Brief:
The line containing "TiNbSb; #129; MS0; -; -0.38" marks the end: restate word for word every line from the first line of the entries below through that one.

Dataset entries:

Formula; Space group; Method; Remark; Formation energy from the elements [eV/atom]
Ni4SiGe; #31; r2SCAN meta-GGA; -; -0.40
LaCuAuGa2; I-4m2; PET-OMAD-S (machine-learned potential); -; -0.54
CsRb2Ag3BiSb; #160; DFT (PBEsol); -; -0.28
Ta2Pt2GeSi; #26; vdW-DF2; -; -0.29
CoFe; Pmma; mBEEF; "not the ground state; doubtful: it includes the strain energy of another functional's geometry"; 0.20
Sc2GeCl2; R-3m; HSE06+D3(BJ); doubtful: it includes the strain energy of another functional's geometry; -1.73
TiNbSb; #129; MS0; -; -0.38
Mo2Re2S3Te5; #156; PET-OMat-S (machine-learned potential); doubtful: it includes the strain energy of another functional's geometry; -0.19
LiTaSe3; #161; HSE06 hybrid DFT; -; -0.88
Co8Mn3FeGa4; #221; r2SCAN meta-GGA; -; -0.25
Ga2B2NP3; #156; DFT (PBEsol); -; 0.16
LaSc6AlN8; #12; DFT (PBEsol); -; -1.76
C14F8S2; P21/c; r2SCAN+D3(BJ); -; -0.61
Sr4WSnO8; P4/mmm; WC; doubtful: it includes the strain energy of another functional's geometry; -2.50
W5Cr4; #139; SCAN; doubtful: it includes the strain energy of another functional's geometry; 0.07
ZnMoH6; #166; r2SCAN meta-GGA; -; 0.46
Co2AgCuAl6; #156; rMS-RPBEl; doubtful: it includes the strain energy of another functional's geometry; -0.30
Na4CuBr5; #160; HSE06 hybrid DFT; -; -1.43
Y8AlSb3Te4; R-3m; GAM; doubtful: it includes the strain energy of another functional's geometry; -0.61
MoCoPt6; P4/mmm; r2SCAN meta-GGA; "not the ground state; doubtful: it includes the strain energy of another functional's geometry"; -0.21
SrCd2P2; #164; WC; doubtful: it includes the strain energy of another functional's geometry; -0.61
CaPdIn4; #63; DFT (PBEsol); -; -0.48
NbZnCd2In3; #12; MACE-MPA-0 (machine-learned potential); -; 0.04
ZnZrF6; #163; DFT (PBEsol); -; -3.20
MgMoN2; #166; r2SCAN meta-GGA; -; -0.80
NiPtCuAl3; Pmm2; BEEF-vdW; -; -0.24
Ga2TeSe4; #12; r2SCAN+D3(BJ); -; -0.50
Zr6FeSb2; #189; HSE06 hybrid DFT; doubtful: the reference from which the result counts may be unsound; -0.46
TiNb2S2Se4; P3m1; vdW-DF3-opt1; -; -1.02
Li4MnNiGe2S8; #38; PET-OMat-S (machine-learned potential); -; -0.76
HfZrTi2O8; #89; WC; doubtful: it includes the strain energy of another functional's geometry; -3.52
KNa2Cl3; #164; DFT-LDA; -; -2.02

Response to the exercise:
Formula; Space group; Method; Remark; Formation energy from the elements [eV/atom]
Ni4SiGe; #31; r2SCAN meta-GGA; -; -0.40
LaCuAuGa2; I-4m2; PET-OMAD-S (machine-learned potential); -; -0.54
CsRb2Ag3BiSb; #160; DFT (PBEsol); -; -0.28
Ta2Pt2GeSi; #26; vdW-DF2; -; -0.29
CoFe; Pmma; mBEEF; "not the ground state; doubtful: it includes the strain energy of another functional's geometry"; 0.20
Sc2GeCl2; R-3m; HSE06+D3(BJ); doubtful: it includes the strain energy of another functional's geometry; -1.73
TiNbSb; #129; MS0; -; -0.38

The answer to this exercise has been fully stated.